Check every line of the entries below for "modulus", and copy the lines that have it.

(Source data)
+++
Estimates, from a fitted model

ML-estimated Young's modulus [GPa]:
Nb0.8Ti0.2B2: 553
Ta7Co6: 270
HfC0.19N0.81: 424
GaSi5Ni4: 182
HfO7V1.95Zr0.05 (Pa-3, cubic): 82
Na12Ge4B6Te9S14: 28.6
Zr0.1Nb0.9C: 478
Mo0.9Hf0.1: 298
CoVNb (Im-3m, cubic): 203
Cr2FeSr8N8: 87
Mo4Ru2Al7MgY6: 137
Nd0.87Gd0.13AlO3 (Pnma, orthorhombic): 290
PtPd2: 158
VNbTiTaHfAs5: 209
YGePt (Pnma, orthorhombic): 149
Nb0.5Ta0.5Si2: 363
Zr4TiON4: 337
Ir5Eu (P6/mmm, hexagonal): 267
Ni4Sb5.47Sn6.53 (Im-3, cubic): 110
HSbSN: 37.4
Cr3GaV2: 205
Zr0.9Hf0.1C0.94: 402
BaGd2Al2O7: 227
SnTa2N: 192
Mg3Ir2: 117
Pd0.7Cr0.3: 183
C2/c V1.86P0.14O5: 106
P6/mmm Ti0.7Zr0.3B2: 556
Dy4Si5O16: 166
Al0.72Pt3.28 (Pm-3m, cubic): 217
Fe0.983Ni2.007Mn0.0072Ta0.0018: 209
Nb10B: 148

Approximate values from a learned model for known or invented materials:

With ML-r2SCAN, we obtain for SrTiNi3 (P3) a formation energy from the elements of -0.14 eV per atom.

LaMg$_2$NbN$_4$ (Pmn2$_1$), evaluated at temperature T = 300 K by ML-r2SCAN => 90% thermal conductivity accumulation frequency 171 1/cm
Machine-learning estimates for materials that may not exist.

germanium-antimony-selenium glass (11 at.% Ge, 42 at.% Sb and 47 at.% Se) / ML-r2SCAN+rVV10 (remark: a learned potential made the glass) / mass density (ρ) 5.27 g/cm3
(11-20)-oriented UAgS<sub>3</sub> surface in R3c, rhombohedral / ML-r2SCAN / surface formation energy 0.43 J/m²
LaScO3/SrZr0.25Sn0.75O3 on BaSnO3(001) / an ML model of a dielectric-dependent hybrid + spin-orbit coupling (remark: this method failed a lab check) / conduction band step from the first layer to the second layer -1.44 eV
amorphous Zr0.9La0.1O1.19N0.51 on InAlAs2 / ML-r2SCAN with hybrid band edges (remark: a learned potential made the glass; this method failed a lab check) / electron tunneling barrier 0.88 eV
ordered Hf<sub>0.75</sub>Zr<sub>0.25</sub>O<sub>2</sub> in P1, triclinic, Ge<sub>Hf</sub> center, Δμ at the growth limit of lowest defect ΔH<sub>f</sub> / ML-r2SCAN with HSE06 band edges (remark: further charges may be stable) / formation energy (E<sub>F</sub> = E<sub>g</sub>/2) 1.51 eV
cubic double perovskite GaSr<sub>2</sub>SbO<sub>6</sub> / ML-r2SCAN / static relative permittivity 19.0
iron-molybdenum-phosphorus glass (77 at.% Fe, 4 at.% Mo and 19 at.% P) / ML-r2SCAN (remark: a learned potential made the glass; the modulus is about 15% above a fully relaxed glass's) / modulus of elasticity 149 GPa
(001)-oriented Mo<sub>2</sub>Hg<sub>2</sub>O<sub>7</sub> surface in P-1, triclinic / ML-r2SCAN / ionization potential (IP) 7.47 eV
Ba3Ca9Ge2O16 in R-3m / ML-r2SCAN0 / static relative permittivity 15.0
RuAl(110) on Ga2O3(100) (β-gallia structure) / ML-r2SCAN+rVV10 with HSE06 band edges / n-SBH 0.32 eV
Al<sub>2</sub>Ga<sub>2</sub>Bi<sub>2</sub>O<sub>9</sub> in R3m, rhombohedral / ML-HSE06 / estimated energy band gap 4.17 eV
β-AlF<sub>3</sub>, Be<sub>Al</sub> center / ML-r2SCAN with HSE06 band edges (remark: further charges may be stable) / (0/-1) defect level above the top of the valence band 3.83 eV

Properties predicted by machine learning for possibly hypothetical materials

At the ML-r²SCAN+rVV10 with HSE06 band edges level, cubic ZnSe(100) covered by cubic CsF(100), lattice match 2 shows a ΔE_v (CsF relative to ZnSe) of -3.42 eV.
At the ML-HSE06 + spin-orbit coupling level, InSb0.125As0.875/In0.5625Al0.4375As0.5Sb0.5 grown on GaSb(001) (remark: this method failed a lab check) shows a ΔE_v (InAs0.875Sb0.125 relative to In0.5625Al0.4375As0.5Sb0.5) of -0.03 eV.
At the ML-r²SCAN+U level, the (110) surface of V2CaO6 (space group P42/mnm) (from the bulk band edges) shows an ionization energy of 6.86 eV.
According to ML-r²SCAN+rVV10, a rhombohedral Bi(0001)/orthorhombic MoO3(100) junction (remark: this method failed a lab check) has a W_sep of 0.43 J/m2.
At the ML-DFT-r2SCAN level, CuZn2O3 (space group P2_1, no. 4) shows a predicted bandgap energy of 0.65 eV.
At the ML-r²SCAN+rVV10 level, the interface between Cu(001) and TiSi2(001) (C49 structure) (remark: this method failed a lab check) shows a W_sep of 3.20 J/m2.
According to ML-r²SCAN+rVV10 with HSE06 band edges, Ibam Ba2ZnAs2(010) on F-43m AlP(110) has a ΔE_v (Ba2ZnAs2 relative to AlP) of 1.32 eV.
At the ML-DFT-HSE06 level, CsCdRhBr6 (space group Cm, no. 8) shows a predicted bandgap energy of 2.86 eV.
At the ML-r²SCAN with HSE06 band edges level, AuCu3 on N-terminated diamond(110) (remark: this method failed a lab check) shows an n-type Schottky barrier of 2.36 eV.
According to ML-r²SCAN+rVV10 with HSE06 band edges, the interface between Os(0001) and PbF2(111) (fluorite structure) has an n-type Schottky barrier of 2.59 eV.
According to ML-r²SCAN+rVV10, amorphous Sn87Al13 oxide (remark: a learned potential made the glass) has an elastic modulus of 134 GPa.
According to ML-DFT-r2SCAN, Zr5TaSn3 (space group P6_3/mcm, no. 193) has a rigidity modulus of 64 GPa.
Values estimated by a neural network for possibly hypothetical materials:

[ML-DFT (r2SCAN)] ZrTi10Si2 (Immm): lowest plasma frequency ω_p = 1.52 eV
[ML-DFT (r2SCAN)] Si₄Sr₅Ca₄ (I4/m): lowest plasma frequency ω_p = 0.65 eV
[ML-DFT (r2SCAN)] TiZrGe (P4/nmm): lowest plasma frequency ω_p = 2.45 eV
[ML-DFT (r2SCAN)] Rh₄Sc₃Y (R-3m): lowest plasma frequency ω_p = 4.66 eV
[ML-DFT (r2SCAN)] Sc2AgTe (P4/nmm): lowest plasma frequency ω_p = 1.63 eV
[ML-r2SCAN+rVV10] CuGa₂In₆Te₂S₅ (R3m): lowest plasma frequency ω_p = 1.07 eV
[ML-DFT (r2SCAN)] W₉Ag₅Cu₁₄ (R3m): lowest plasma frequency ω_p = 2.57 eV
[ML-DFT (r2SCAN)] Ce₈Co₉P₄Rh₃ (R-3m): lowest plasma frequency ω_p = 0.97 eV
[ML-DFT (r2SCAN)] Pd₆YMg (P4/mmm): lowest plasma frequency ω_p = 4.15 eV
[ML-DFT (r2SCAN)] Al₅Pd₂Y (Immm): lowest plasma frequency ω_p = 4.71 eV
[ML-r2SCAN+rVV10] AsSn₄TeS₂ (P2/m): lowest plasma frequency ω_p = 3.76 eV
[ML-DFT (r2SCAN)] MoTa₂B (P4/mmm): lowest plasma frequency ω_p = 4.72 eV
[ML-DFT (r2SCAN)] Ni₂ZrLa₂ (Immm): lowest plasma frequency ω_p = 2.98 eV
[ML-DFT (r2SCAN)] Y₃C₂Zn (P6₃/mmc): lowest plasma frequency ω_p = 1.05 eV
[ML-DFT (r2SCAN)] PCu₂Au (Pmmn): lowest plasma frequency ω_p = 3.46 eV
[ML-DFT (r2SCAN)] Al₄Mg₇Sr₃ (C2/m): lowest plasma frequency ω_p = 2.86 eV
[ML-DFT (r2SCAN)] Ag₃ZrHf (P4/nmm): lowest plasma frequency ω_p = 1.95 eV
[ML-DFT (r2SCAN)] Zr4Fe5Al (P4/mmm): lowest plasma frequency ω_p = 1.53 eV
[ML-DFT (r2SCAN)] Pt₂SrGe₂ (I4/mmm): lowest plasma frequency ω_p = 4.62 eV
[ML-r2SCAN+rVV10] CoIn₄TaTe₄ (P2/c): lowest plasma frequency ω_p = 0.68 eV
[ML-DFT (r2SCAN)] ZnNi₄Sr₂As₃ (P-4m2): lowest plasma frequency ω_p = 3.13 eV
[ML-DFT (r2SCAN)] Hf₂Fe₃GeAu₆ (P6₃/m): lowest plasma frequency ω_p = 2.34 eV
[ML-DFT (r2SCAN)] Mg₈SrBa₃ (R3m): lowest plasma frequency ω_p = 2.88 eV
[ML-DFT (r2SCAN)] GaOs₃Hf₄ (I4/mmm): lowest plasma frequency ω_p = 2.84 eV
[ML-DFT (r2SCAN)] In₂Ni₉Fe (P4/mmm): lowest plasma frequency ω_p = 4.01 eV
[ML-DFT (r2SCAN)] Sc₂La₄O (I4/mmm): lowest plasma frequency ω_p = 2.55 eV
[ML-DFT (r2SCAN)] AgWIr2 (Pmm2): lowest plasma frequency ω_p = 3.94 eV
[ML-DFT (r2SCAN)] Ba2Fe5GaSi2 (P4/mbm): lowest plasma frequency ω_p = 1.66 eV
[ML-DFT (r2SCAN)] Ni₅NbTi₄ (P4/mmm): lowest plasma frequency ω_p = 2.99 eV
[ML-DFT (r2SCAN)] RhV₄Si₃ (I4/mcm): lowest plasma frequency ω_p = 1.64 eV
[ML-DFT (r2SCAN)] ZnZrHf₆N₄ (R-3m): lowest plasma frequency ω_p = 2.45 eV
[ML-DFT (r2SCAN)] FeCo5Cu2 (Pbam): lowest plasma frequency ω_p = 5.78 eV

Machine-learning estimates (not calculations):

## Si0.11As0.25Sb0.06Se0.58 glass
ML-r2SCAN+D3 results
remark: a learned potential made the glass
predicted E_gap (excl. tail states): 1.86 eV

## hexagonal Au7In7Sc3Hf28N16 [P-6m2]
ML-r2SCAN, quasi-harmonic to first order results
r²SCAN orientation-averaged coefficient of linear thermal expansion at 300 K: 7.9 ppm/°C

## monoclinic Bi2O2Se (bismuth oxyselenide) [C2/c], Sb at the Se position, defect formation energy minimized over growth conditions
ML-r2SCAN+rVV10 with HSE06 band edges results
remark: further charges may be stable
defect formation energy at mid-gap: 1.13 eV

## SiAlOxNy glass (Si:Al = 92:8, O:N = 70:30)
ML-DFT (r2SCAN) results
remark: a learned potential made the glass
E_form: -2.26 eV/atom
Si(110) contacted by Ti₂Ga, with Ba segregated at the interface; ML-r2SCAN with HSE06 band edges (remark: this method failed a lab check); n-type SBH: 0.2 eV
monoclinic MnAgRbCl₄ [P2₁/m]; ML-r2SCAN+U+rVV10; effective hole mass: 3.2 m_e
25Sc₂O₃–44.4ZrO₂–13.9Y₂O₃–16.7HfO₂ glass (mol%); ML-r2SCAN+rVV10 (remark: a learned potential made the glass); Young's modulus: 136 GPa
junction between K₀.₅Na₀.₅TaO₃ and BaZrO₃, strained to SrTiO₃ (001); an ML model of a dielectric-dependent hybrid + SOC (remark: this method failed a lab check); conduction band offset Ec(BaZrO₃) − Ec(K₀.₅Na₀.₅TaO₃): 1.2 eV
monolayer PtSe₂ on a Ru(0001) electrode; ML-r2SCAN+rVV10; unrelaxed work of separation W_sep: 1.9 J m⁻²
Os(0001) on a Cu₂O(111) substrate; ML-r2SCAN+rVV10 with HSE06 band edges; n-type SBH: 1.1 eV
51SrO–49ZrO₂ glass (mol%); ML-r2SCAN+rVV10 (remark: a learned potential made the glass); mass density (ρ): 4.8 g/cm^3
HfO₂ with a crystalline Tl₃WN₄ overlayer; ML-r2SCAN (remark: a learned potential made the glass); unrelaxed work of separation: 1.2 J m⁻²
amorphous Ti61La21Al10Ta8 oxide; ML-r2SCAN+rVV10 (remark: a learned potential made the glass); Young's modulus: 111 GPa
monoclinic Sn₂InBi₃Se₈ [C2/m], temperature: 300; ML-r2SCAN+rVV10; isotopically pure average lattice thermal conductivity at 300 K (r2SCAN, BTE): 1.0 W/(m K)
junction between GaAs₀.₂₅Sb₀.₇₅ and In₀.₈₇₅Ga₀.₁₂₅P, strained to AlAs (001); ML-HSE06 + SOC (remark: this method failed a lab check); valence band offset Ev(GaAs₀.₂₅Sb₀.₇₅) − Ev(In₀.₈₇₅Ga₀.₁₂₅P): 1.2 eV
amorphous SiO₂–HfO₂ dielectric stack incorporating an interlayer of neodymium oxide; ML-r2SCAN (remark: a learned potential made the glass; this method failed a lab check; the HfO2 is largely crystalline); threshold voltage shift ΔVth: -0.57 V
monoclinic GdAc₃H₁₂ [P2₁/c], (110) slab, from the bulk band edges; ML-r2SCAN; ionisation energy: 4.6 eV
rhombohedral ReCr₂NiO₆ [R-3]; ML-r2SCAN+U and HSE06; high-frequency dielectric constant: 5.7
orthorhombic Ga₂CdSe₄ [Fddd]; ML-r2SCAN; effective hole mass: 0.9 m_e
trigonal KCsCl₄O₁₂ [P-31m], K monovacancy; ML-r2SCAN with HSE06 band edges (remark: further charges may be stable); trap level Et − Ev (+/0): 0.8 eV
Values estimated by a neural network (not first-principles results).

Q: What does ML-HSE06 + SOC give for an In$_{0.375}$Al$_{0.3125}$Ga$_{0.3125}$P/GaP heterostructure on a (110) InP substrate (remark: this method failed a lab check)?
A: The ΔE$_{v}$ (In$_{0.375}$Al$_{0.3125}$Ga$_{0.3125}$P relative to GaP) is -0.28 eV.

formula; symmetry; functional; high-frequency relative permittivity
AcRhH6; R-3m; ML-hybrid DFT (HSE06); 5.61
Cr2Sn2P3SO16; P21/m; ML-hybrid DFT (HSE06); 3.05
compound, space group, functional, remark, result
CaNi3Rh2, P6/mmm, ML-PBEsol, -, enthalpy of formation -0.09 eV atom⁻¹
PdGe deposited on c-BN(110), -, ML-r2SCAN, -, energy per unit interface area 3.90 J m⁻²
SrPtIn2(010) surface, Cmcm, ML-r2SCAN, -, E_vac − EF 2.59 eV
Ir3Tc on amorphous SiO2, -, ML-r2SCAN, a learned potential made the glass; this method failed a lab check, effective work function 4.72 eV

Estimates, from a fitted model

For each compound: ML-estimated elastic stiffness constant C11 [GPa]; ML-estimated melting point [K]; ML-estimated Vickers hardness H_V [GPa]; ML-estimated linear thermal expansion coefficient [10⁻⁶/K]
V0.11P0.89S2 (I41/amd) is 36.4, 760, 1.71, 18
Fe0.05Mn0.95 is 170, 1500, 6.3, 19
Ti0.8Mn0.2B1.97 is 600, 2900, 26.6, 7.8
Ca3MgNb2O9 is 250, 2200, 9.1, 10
+++
### TASK SOLUTION:
ML-estimated Young's modulus [GPa]:
iron-molybdenum-phosphorus glass (77 at.% Fe, 4 at.% Mo and 19 at.% P) / ML-r2SCAN (remark: a learned potential made the glass; the modulus is about 15% above a fully relaxed glass's) / modulus of elasticity 149 GPa
According to ML-r²SCAN+rVV10, amorphous Sn87Al13 oxide (remark: a learned potential made the glass) has an elastic modulus of 134 GPa.
According to ML-DFT-r2SCAN, Zr5TaSn3 (space group P6_3/mcm, no. 193) has a rigidity modulus of 64 GPa.
25Sc₂O₃–44.4ZrO₂–13.9Y₂O₃–16.7HfO₂ glass (mol%); ML-r2SCAN+rVV10 (remark: a learned potential made the glass); Young's modulus: 136 GPa
amorphous Ti61La21Al10Ta8 oxide; ML-r2SCAN+rVV10 (remark: a learned potential made the glass); Young's modulus: 111 GPa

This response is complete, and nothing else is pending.